Whenever a line contains the string "crystal", copy it out of the entries.

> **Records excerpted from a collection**
- Opening Delimiter -
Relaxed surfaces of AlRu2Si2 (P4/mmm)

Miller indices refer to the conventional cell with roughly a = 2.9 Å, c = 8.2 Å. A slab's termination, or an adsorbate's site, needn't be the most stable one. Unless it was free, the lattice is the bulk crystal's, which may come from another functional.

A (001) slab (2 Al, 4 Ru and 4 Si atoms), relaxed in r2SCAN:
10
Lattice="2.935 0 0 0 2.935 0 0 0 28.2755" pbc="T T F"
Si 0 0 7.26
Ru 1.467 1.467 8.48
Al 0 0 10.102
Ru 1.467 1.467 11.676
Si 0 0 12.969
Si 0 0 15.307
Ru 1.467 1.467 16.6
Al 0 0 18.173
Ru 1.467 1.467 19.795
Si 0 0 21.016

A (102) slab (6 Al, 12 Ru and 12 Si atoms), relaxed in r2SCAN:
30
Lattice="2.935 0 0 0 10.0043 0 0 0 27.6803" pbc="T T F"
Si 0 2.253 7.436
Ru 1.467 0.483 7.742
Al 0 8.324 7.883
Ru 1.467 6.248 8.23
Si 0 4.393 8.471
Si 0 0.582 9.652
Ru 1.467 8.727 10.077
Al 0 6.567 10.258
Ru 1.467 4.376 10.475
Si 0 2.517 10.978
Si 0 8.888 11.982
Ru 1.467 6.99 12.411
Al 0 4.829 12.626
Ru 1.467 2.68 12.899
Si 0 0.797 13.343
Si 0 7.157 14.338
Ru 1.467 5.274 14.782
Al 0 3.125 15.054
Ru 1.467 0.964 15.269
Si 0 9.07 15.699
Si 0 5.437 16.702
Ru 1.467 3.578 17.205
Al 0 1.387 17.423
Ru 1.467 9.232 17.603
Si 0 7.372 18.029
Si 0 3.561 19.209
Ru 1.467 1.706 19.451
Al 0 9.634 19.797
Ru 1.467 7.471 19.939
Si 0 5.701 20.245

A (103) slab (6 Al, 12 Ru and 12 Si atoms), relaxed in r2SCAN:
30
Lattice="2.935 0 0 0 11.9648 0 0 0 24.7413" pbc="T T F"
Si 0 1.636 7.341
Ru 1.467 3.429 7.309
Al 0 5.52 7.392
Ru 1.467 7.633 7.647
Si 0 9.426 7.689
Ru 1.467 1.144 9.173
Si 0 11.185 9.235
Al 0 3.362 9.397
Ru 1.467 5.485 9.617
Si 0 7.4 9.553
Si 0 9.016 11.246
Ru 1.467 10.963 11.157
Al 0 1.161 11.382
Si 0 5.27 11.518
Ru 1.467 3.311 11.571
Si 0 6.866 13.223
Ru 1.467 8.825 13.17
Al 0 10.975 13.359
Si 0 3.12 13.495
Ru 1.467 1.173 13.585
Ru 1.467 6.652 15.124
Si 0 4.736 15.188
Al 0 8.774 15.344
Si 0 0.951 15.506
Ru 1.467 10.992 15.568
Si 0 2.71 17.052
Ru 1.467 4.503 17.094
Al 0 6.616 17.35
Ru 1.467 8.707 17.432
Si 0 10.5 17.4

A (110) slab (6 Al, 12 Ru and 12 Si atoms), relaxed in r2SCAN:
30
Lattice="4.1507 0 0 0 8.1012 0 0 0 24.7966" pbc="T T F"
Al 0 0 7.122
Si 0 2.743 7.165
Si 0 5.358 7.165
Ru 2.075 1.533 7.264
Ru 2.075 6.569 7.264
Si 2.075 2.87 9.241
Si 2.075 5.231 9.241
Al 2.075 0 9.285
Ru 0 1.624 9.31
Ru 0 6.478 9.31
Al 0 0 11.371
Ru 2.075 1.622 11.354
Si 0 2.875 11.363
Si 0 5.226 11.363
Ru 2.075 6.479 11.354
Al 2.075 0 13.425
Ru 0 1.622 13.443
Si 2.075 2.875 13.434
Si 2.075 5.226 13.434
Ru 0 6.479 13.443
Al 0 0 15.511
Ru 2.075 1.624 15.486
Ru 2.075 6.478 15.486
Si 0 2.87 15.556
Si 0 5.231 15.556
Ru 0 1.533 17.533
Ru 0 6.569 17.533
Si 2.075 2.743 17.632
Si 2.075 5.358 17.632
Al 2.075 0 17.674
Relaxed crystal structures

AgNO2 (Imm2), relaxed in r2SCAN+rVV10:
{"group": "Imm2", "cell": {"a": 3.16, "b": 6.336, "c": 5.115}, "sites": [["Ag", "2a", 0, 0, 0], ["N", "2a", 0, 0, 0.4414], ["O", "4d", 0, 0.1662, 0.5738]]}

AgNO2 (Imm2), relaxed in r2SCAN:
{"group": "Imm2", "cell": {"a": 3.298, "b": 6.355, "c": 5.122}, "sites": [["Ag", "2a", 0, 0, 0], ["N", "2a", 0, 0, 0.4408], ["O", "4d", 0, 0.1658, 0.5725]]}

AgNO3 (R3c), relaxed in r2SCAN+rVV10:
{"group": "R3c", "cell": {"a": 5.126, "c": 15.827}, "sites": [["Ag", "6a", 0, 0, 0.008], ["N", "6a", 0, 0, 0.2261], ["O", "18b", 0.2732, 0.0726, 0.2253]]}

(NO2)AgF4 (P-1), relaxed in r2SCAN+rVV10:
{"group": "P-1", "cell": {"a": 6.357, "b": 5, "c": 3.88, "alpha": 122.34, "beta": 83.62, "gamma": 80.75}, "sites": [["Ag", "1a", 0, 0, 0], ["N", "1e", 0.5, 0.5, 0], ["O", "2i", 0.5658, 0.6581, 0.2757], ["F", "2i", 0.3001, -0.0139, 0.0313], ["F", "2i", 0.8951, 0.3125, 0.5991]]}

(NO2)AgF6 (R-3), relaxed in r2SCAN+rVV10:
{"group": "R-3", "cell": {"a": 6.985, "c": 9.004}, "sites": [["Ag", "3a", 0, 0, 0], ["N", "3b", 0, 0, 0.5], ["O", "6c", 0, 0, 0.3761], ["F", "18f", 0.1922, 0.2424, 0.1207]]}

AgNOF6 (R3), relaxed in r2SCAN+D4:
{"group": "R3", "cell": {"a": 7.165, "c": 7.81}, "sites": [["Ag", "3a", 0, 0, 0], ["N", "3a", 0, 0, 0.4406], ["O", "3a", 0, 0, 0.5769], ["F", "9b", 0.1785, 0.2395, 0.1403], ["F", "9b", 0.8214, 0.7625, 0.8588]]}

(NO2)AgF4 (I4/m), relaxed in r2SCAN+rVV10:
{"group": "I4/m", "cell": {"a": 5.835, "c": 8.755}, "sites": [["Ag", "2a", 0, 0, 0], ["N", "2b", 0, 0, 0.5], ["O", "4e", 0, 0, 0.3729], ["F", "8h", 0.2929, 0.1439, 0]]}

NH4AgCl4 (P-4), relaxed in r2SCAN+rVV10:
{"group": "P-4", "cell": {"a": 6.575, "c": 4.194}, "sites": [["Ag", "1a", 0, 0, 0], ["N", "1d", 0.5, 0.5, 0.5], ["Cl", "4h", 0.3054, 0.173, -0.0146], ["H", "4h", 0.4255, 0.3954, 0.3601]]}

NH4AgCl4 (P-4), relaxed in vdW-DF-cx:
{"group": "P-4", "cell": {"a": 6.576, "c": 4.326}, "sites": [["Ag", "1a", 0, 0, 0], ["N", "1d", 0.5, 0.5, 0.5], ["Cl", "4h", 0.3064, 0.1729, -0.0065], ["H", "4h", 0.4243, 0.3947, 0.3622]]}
- Closing Delimiter -
> **Answer section**
Miller indices refer to the conventional cell with roughly a = 2.9 Å, c = 8.2 Å. A slab's termination, or an adsorbate's site, needn't be the most stable one. Unless it was free, the lattice is the bulk crystal's, which may come from another functional.
Relaxed crystal structures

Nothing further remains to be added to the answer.